What this task involves —
Write down exactly the lines of the records below, beginning with the first and ending with the line that includes "ML-RPBE predicts that".

____________

Approximate values from a learned model for materials that may not exist

ML-RPBE predicts that the NbMoCo (102) surface (space group Amm2) has an adsorption energy of H by RPBE of -0.83 eV.

ML-r2SCAN+U predicts that the (01-11) surface of BaNb2O6 (barium metaniobate) (space group P-3) has an ionization potential of 7.23 eV.

ML-r2SCAN+rVV10 predicts that amorphous Se17Ge6S77 (remark: a learned potential made the glass) has a density of 2.51 g/cm³.

ML-r²SCAN gives the RuPt/a-ZrO2 interface (remark: a learned potential made the glass; this method failed a lab check) an effective work function of 4.83 eV.

ML-r²SCAN predicts that TaGa on amorphous HfO2 (remark: a learned potential made the glass) has a unrelaxed work of separation of 1.28 J/m².

ML-r2SCAN+rVV10 predicts that Cs2Y2ZrSe6 (space group C2/m) has an estimated band gap of 1.75 eV.

ML-r²SCAN predicts that the Mn2NiSn (010) surface (space group Imm2) has an adsorption energy of S by r2SCAN of -2.21 eV.

ML-r²SCAN gives the (111) surface of Hf3Ti3Rh29W2 (space group Fmm2) a work function of 4.50 eV.

ML-r2SCAN+rVV10 gives La6SnP4 (space group Cmcm) a formation energy of -1.56 eV/atom.

ML-HSE06 gives the (10-11) surface of SrCd2P2 (space group P-3m1) (from the bulk band edges) an ionization potential of 4.04 eV.

ML-r²SCAN gives the Zn2Ga3Ge5 (112) surface (space group I4/mmm) a work function of 4.42 eV.

ML-r2SCAN+rVV10 with HSE06 band edges predicts that the NaErS2 (10-14)/FeF2 (001) interface (remark: 4f levels left out) has a valence offset (film less substrate) of -0.20 eV.

ML-r2SCAN+rVV10 gives MgCO3 (10−14) covered by TiAl (101) (remark: this method failed a lab check) a work of separation of 0.64 J/m².

ML-r2SCAN+rVV10 predicts that Co2MnSn (100) with a MoO3 (100) overlayer (remark: this method failed a lab check) has a work of separation of 2.14 J/m².

ML-r²SCAN predicts that the Cs2SrPb2UO9 (01-11) surface (space group P-3m1) has a surface energy of 0.69 J/m2.

ML-r²SCAN predicts that melt-quenched amorphous Al29.9Hf8.4O61.7 (remark: a learned potential made the glass) has a static dielectric constant of 10.9.

ML-r2SCAN+rVV10 gives Ca6Ge2NS (space group P21/c) a plasma frequency of 1.69 eV.

ML-r2SCAN+rVV10 gives dilute-limit Rh incorporation in Sb (antimony) (space group R-3m) a heat of solution from its element of 0.23 eV.

ML-r²SCAN gives the RhAs/GaSb (001) contact an interface energy of 0.48 J/m².

ML-r²SCAN predicts that the KAg9Au2 (001) surface (space group I41/amd) has a surface energy of 0.76 J/m2.

ML-r²SCAN predicts that melt-quenched amorphous Y22.4Al8.9Si7.3O61.5 (remark: a learned potential made the glass) has a formation energy of -3.47 eV/atom.

ML-HSE06 predicts that SnGe2O5 (space group P21/c) has a formation energy of -1.55 eV/atom.

ML-r2SCAN+rVV10 predicts that B6P (10-11) with a β-W (110) overlayer (remark: this method failed a lab check) has a work of separation of 4.70 J/m².

ML-r²SCAN gives SrB2S3O13 (space group Pnma) (remark: without LO-TO splitting) a highest zone-center phonon of 1406 cm-1.

ML-r²SCAN gives the WN/GaSb (001) contact an interface energy of -0.95 J/m².

ML-r2SCAN+rVV10 with HSE06 band edges gives a substitutional carbon impurity at the sulfur site in SrY2S4 (space group Cmcm) (remark: further charges may be stable) a transition level above valence band (+1/0) of 1.18 eV.

ML-r2SCAN+rVV10 predicts that Rb3YBi2S6 (space group C2/m) has a hole mass of 1.16 m_e.

ML-r²SCAN predicts that P in the Ti matrix (T = 900 K) has a free energy of segregation to grain boundaries of -0.65 eV.

an ML model of a dielectric-dependent hybrid + SOC predicts that the interface of PbZrO3 with BiScO3, coherently strained to (001)-oriented LaInO3 (remark: this method failed a lab check) has an electron barrier from the first layer into the second of -0.21 eV.

ML-r²SCAN gives amorphous iron-hafnium-cobalt (70 at.% Fe, 16 at.% Hf and 14 at.% Co) (remark: a learned potential made the glass) a density of 9.52 g/cm³.

ML-r2SCAN+rVV10 predicts that melt-quenched amorphous gallium-selenium-sulfur (6 at.% Ga, 73 at.% Se and 21 at.% S) (remark: a learned potential made the glass) has a Young's modulus of 12.5 GPa.

ML-r²SCAN predicts that a neutral nitrogen vacancy defect in GaHfN2 (space group P3m1) (N-rich) has a formation energy of 2.08 eV.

____________

Result of the task —
Approximate values from a learned model for materials that may not exist

ML-RPBE predicts that the NbMoCo (102) surface (space group Amm2) has an adsorption energy of H by RPBE of -0.83 eV.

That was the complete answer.